Brief = Here is the task for the records below: repeat exactly the lines from the one with "ML-HSE06 gives amorphous" to the one with "Mg₁.₉₈Li₀.₀₂Ge₀.₈₄Sn₀.₁₆ (Fm3̄m): 6.74", both included, and nothing else.

□ □ □ □ □ □ □

Properties predicted by machine learning for known or invented materials (not first-principles results):

Calculations on CoIrAsO6 (space group P-31c) (at 300 kelvin) with ML-r2SCAN+U yield a constant-volume volumetric heat capacity ρc_v of 2.89 MJ/(m³ K). Calculations on Ca2TaN3 (space group C2/c) (at 300 kelvin) with ML-r2SCAN yield a constant-volume volumetric heat capacity ρc_v of 2.18 MJ/(m³ K).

ML-r²SCAN predicts that AgSr5 (space group P4/mmm) has a bulk modulus of 14.7 GPa.
ML-r2SCAN+rVV10 gives BeZn3Hg4Se8 (space group P2221) a bulk modulus of 61 GPa.
ML-r2SCAN+rVV10 predicts that hexagonal Nb4AlC3(0001) on top of cubic GaAs(100) (remark: this method failed a lab check) has an ideal work of separation of 3.16 J/m2.
ML-HSE06 predicts that a (10-1)-oriented surface of YLaK2S4 (space group P2/m) (from the bulk band edges) has a VBM depth below vacuum of 5.41 eV.
ML-HSE06 gives PdY6Se5 (space group C2/m) a heat of formation of -1.85 eV/atom.
ML-r2SCAN+rVV10 predicts that amorphous Al0.42Pb0.34Hf0.24Ox (remark: a learned potential made the glass) has a ρ of 6.91 g/cm³.
an ML model of a learned potential predicts that amorphous Si-Mg-O-N (cation ratio Si:Mg = 93:7, N/(N+O) = 0.12) has a ρ of 2.36 g/cm³.
an ML model of a dielectric-dependent hybrid+SOC predicts that β-Al0.75In0.5Ga0.75O3/β-Al0.5Ga1.5O3 on β-Al1.5In0.25Ga0.25O3(001) (remark: this method failed a lab check) has a barrier height for holes going from the first layer to the second layer of 0.17 eV.
ML-r²SCAN predicts that ZnRh2Ni3 (space group P-1) has a heat of formation of -0.06 eV/atom.
ML-r2SCAN+rVV10 gives the (101) surface of LiNbO3·H2O (space group P21/m) an E_surf of 0.57 J/m2.
ML-HSE06 gives a ruthenium monovacancy (V_{Ru}) in RuSr2TlO6 (space group C2/m) (remark: further charges may be stable) a (+1/0) thermodynamic transition level above the valence band edge of 1.01 eV.
ML-r2SCAN+U gives a (110)-oriented surface of Pb10Cu10Tl2Nb13 (space group Pm-3) an E_surf of 1.21 J/m2.
ML-HSE06 gives amorphous As28Ta12Te45Se15 (remark: a learned potential made the glass) an estimated gap without tail states of 1.52 eV.
ML-r2SCAN on a learned potential's paths gives vacancy-mediated germanium self-diffusion in Ge4BC (space group P-4m2) (path: the easiest) a diffusion barrier of 0.87 eV.
ML-r2SCAN+rVV10 gives C10H22Cl4N2Pt (space group P21/c) a bulk modulus of 13.0 GPa.
ML-r2SCAN, quasi-harmonic to first order predicts that Si3NiGe (space group P-3m1) has a r2SCAN-calculated average linear thermal expansivity at room temperature of 6.9 ppm/K.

Estimates, from a fitted model

# ML-estimated a-axis lattice constant [Å]; ML-estimated incompressibility [GPa]; ML-estimated volume per atom [Å³]
NiTbSbO (P4/nmm): 3.973 90 17.40
SnAl₅Sr₅ (P6̄m2): 6.134 36 29.8
TiNaMnF₆ (P321): 6.97 55 13.13
W₂Pr₂O₇ (Fd3̄m): 9.58 170 13.02
AuBi₄Br₄ (P6₃): 9.83 24 33.1
Mg₁.₉₈Li₀.₀₂Ge₀.₈₄Sn₀.₁₆ (Fm3̄m): 6.74 52 22.3
GaCo2C (P63/mmc): 3.271 200 10.36
Co₂CaCl₂ (P4/nmm): 4.039 41 19.46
Machine-learning estimates for real and hypothetical materials

ML-r2SCAN+rVV10 run on amorphous Hf45La35B18Si2 oxide (remark: a learned potential made the glass) finished: Young's modulus = 100 GPa
ML-r2SCAN+rVV10 run on non-crystalline S28Se47Si25 (remark: a learned potential made the glass) finished: Young's modulus = 11.2 GPa
ML-r2SCAN+rVV10 run on non-crystalline Te0.79Ba0.21O1.79 (remark: a learned potential made the glass) finished: Young's modulus = 36.4 GPa
ML-r2SCAN+rVV10 run on non-crystalline Hf22In14Te64 (remark: a learned potential made the glass) finished: Young's modulus = 30.7 GPa
ML-r2SCAN+rVV10 run on non-crystalline Al0.82Ga0.18OxNy (N/(N+O) = 0.5) (remark: a learned potential made the glass) finished: Young's modulus = 188 GPa
ML-r2SCAN+rVV10 run on non-crystalline Si0.76Al0.19Y0.05O1.88 (remark: a learned potential made the glass) finished: Young's modulus = 73 GPa
ML-r2SCAN+rVV10 run on a-Mn71Nb29 (density 2.718 g/cm³) (remark: a learned potential made the glass) finished: Young's modulus = 161 GPa
ML-r2SCAN+rVV10 run on amorphous Si56Y31Sb13 oxide (remark: a learned potential made the glass) finished: Young's modulus = 81 GPa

ML-r²SCAN+rVV10 gives a (210) slab of TiCo (space group Fd3̄m) a surface energy of 2.8 J/m^2.
ML-r²SCAN+rVV10 predicts that EuAgIn₃ (space group Pmn2₁) has a predicted bandgap energy of 0.0 eV.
amorphous Hf0.68Mg0.32O0.86N0.55 | ML-r²SCAN+rVV10 (remark: a learned potential made the glass) | ρ: 8.28 g/cm3
ScSn4Rh2F17 [P-1] | ML-r2SCAN | shear modulus: 15.7 GPa
interface of CaSnO3 with LaScO3 (substrate: SrTiO3(001)) | an ML model of a dielectric-dependent hybrid+SOC (remark: this method failed a lab check) | electron barrier from CaSnO3 into LaScO3: 1.99 eV
InGaAs2 (001) contacted by OsB2 | ML-r2SCAN | interface energy: 1.71 J/m²
Si (110) contacted by ZrIr2, with Te segregated at the interface | ML-r2SCAN | interface energy: 0.20 J/m²
monoclinic CaGa4O7 (110)/rhombohedral NaYS2 (10-14) interface | ML-r²SCAN+rVV10 (remark: this method failed a lab check) | separation work: 1.36 J/m²
FrUH2Cl8 [P-1] | ML-r²SCAN+rVV10 | electron effective mass m*: 18.1 mₑ
CsNi(CN)2I [I4/mmm] | ML-r²SCAN and HSE06 | high-frequency dielectric constant: 3.22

□ □ □ □ □ □ □

Your solution =
ML-HSE06 gives amorphous As28Ta12Te45Se15 (remark: a learned potential made the glass) an estimated gap without tail states of 1.52 eV.
ML-r2SCAN on a learned potential's paths gives vacancy-mediated germanium self-diffusion in Ge4BC (space group P-4m2) (path: the easiest) a diffusion barrier of 0.87 eV.
ML-r2SCAN+rVV10 gives C10H22Cl4N2Pt (space group P21/c) a bulk modulus of 13.0 GPa.
ML-r2SCAN, quasi-harmonic to first order predicts that Si3NiGe (space group P-3m1) has a r2SCAN-calculated average linear thermal expansivity at room temperature of 6.9 ppm/K.

Estimates, from a fitted model

# ML-estimated a-axis lattice constant [Å]; ML-estimated incompressibility [GPa]; ML-estimated volume per atom [Å³]
NiTbSbO (P4/nmm): 3.973 90 17.40
SnAl₅Sr₅ (P6̄m2): 6.134 36 29.8
TiNaMnF₆ (P321): 6.97 55 13.13
W₂Pr₂O₇ (Fd3̄m): 9.58 170 13.02
AuBi₄Br₄ (P6₃): 9.83 24 33.1
Mg₁.₉₈Li₀.₀₂Ge₀.₈₄Sn₀.₁₆ (Fm3̄m): 6.74 52 22.3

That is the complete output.